__ASSIGNMENT__.
From the data underneath, reproduce exactly the stretch that begins at the line with "Nb3Zr2W3 (Immm) was" and ends after the line with "HfTiGe (P4/nmm) (+3%".

__DATA PROVIDED__.
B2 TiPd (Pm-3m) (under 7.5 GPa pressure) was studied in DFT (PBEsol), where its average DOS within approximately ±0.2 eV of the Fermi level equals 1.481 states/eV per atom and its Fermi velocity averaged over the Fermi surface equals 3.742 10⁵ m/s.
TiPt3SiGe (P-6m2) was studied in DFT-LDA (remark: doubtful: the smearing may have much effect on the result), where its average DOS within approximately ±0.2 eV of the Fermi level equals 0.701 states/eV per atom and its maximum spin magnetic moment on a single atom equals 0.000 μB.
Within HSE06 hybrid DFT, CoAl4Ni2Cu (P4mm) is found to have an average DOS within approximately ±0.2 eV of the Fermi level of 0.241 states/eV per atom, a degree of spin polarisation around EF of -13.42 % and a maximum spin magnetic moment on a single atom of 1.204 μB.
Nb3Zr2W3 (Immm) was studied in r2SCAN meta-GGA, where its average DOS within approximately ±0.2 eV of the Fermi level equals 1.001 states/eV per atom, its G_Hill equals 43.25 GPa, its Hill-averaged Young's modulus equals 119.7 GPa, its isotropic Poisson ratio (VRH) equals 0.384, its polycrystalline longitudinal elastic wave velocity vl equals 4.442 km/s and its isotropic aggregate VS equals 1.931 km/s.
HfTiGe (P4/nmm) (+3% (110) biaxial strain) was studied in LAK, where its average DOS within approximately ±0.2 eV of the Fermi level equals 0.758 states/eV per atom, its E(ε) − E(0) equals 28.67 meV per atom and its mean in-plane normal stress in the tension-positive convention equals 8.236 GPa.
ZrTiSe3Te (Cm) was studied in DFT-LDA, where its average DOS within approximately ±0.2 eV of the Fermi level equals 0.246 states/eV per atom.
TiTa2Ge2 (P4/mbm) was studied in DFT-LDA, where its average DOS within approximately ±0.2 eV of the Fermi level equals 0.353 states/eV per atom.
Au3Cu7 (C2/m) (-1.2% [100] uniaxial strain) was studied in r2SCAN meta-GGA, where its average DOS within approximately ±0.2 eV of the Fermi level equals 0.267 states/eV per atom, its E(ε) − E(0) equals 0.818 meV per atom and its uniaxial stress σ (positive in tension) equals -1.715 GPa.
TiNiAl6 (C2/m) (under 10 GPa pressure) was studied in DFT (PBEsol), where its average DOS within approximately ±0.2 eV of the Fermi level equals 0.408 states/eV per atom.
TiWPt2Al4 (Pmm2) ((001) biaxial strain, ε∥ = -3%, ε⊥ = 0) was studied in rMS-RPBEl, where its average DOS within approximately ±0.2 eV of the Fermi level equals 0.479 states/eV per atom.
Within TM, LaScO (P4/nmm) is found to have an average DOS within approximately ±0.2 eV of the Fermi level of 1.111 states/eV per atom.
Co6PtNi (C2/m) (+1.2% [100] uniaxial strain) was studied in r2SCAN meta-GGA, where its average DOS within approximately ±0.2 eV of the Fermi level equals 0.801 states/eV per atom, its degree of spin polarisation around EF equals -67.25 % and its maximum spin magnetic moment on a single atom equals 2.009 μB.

__TASK OUTPUT__.
Nb3Zr2W3 (Immm) was studied in r2SCAN meta-GGA, where its average DOS within approximately ±0.2 eV of the Fermi level equals 1.001 states/eV per atom, its G_Hill equals 43.25 GPa, its Hill-averaged Young's modulus equals 119.7 GPa, its isotropic Poisson ratio (VRH) equals 0.384, its polycrystalline longitudinal elastic wave velocity vl equals 4.442 km/s and its isotropic aggregate VS equals 1.931 km/s.
HfTiGe (P4/nmm) (+3% (110) biaxial strain) was studied in LAK, where its average DOS within approximately ±0.2 eV of the Fermi level equals 0.758 states/eV per atom, its E(ε) − E(0) equals 28.67 meV per atom and its mean in-plane normal stress in the tension-positive convention equals 8.236 GPa.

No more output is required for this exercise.